■ **TASK TO CARRY OUT**
Please transcribe each of the records exactly as given.
(Beginning of DATA FOR ANALYSIS)
{"compound": "ScNiN2", "space_group": "P4/nmm", "method": "ML-r2SCAN", "absorptive part ε2 of the interband dielectric function averaged from 800 to 2500 nm": 22.3}
{"compound": "MnPt4Zn5", "space_group": "Pmma", "method": "ML-r2SCAN", "absorptive part ε2 of the interband dielectric function averaged from 800 to 2500 nm": 40.1}
{"compound": "LiCo4Si8", "space_group": "Pm-3m", "method": "ML-r2SCAN", "absorptive part ε2 of the interband dielectric function averaged from 800 to 2500 nm": 22.7}
{"compound": "Sr2Ni3Ge3B3", "space_group": "P1", "method": "ML-r2SCAN", "absorptive part ε2 of the interband dielectric function averaged from 800 to 2500 nm": 25.4}
{"compound": "CaPt3Si", "space_group": "I4mm", "method": "ML-r2SCAN", "absorptive part ε2 of the interband dielectric function averaged from 800 to 2500 nm": 35.9}
{"compound": "CaLa3Cu4SiP5", "space_group": "P4/nmm", "method": "ML-r2SCAN", "absorptive part ε2 of the interband dielectric function averaged from 800 to 2500 nm": 12.1}
{"compound": "PdCuPo4", "space_group": "C2/m", "method": "ML-r2SCAN", "absorptive part ε2 of the interband dielectric function averaged from 800 to 2500 nm": 61.4}
{"compound": "In7Si2", "space_group": "P-3m1", "method": "ML-r2SCAN", "absorptive part ε2 of the interband dielectric function averaged from 800 to 2500 nm": 68.0}
{"compound": "Sc6GeS5", "space_group": "C2/m", "method": "ML-r2SCAN", "absorptive part ε2 of the interband dielectric function averaged from 800 to 2500 nm": 4.9}
{"compound": "Y8As4Ge3S", "space_group": "R-3m", "method": "ML-r2SCAN", "absorptive part ε2 of the interband dielectric function averaged from 800 to 2500 nm": 16.0}
{"compound": "La8Sc8SiSn7C4", "space_group": "C2", "method": "ML-r2SCAN", "absorptive part ε2 of the interband dielectric function averaged from 800 to 2500 nm": 17.0}
{"compound": "PdIn9Bi2", "space_group": "P4/mmm", "method": "ML-r2SCAN", "absorptive part ε2 of the interband dielectric function averaged from 800 to 2500 nm": 79.8}
{"compound": "V4AlC2S", "space_group": "P-6m2", "method": "ML-r2SCAN", "absorptive part ε2 of the interband dielectric function averaged from 800 to 2500 nm": 36.4}
{"compound": "Al4NiCu", "space_group": "Pm", "method": "ML-r2SCAN", "absorptive part ε2 of the interband dielectric function averaged from 800 to 2500 nm": 37.3}
{"compound": "Sc4Ru3Al", "space_group": "I4/mmm", "method": "ML-r2SCAN", "absorptive part ε2 of the interband dielectric function averaged from 800 to 2500 nm": 39.1}
{"compound": "Hf3Co2Zn3", "space_group": "Cmcm", "method": "ML-r2SCAN", "absorptive part ε2 of the interband dielectric function averaged from 800 to 2500 nm": 45.7}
(End of DATA FOR ANALYSIS)
■ **TASK ANSWER**
{"compound": "ScNiN2", "space_group": "P4/nmm", "method": "ML-r2SCAN", "absorptive part ε2 of the interband dielectric function averaged from 800 to 2500 nm": 22.3}
{"compound": "MnPt4Zn5", "space_group": "Pmma", "method": "ML-r2SCAN", "absorptive part ε2 of the interband dielectric function averaged from 800 to 2500 nm": 40.1}
{"compound": "LiCo4Si8", "space_group": "Pm-3m", "method": "ML-r2SCAN", "absorptive part ε2 of the interband dielectric function averaged from 800 to 2500 nm": 22.7}
{"compound": "Sr2Ni3Ge3B3", "space_group": "P1", "method": "ML-r2SCAN", "absorptive part ε2 of the interband dielectric function averaged from 800 to 2500 nm": 25.4}
{"compound": "CaPt3Si", "space_group": "I4mm", "method": "ML-r2SCAN", "absorptive part ε2 of the interband dielectric function averaged from 800 to 2500 nm": 35.9}
{"compound": "CaLa3Cu4SiP5", "space_group": "P4/nmm", "method": "ML-r2SCAN", "absorptive part ε2 of the interband dielectric function averaged from 800 to 2500 nm": 12.1}
{"compound": "PdCuPo4", "space_group": "C2/m", "method": "ML-r2SCAN", "absorptive part ε2 of the interband dielectric function averaged from 800 to 2500 nm": 61.4}
{"compound": "In7Si2", "space_group": "P-3m1", "method": "ML-r2SCAN", "absorptive part ε2 of the interband dielectric function averaged from 800 to 2500 nm": 68.0}
{"compound": "Sc6GeS5", "space_group": "C2/m", "method": "ML-r2SCAN", "absorptive part ε2 of the interband dielectric function averaged from 800 to 2500 nm": 4.9}
{"compound": "Y8As4Ge3S", "space_group": "R-3m", "method": "ML-r2SCAN", "absorptive part ε2 of the interband dielectric function averaged from 800 to 2500 nm": 16.0}
{"compound": "La8Sc8SiSn7C4", "space_group": "C2", "method": "ML-r2SCAN", "absorptive part ε2 of the interband dielectric function averaged from 800 to 2500 nm": 17.0}
{"compound": "PdIn9Bi2", "space_group": "P4/mmm", "method": "ML-r2SCAN", "absorptive part ε2 of the interband dielectric function averaged from 800 to 2500 nm": 79.8}
{"compound": "V4AlC2S", "space_group": "P-6m2", "method": "ML-r2SCAN", "absorptive part ε2 of the interband dielectric function averaged from 800 to 2500 nm": 36.4}
{"compound": "Al4NiCu", "space_group": "Pm", "method": "ML-r2SCAN", "absorptive part ε2 of the interband dielectric function averaged from 800 to 2500 nm": 37.3}
{"compound": "Sc4Ru3Al", "space_group": "I4/mmm", "method": "ML-r2SCAN", "absorptive part ε2 of the interband dielectric function averaged from 800 to 2500 nm": 39.1}
{"compound": "Hf3Co2Zn3", "space_group": "Cmcm", "method": "ML-r2SCAN", "absorptive part ε2 of the interband dielectric function averaged from 800 to 2500 nm": 45.7}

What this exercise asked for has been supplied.